TASK STATEMENT:
Copy, from the listing, every line in which the string "rhombohedral" is present.

RAW DATA:
—————

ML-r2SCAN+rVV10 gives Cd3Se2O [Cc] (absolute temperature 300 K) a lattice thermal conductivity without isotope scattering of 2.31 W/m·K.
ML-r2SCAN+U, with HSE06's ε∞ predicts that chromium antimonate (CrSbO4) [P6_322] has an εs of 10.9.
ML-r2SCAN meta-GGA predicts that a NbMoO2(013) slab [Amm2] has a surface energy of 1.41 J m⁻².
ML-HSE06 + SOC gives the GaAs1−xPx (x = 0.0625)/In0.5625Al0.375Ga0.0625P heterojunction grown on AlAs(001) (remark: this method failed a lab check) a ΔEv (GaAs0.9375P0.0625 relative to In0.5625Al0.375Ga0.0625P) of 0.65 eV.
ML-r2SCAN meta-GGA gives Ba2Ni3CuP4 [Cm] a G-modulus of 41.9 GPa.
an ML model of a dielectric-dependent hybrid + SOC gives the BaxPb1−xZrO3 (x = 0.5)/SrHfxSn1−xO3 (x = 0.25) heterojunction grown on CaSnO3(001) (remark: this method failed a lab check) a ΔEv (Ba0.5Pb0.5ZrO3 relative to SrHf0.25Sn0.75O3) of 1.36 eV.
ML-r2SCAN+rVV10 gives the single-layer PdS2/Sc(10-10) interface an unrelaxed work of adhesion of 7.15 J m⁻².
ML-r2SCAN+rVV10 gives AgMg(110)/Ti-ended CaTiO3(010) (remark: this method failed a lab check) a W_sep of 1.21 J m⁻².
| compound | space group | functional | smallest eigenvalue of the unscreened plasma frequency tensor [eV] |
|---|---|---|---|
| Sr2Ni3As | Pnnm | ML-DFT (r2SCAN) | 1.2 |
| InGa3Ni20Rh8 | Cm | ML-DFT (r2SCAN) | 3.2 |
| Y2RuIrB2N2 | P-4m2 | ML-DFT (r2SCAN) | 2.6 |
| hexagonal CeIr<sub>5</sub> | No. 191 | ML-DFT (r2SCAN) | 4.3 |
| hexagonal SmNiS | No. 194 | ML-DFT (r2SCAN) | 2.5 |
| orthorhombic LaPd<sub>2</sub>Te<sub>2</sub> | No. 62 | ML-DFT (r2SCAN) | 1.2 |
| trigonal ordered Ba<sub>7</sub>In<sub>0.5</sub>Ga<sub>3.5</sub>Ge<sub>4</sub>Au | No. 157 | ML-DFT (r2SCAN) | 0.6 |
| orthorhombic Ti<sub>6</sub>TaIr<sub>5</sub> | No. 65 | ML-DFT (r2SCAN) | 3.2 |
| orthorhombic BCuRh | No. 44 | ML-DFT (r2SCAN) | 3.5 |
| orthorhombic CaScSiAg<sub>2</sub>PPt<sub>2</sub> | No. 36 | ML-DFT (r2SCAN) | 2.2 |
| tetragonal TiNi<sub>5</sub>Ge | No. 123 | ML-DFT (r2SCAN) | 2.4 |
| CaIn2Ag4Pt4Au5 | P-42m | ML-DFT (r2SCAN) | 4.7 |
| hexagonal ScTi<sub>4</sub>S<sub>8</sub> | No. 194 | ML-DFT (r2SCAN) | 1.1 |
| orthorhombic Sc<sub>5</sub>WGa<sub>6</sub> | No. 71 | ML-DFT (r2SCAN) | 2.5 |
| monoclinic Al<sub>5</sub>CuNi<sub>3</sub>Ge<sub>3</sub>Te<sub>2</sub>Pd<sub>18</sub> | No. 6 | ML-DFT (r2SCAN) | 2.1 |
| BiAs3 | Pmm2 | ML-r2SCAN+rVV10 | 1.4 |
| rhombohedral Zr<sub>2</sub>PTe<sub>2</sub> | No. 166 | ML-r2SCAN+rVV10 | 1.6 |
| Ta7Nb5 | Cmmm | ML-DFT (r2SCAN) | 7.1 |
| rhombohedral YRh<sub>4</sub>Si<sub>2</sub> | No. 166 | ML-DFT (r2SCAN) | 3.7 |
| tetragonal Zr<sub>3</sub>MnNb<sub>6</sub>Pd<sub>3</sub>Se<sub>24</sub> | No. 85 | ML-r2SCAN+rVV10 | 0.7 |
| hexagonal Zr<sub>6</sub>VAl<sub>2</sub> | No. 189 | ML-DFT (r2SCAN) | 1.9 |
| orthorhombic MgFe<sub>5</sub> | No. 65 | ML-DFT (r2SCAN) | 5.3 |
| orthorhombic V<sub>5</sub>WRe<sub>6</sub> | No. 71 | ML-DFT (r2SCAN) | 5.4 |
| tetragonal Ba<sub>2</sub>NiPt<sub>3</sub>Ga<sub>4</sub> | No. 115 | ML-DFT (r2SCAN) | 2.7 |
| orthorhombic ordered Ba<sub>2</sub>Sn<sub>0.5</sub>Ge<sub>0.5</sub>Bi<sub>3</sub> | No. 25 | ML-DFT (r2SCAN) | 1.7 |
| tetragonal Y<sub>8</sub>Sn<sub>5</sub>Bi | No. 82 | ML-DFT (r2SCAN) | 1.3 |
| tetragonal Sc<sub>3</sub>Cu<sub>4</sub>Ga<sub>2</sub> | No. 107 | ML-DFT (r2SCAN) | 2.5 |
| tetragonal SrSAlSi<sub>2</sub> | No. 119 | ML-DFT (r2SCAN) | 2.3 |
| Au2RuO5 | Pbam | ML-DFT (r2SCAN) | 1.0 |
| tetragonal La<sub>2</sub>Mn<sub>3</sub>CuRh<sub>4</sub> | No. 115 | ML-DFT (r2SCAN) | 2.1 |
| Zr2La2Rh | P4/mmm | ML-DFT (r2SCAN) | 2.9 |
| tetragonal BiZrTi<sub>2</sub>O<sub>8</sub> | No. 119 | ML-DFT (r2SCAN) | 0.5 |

—————

SOLUTION TO THE PROBLEM:
| rhombohedral Zr<sub>2</sub>PTe<sub>2</sub> | No. 166 | ML-r2SCAN+rVV10 | 1.6 |
| rhombohedral YRh<sub>4</sub>Si<sub>2</sub> | No. 166 | ML-DFT (r2SCAN) | 3.7 |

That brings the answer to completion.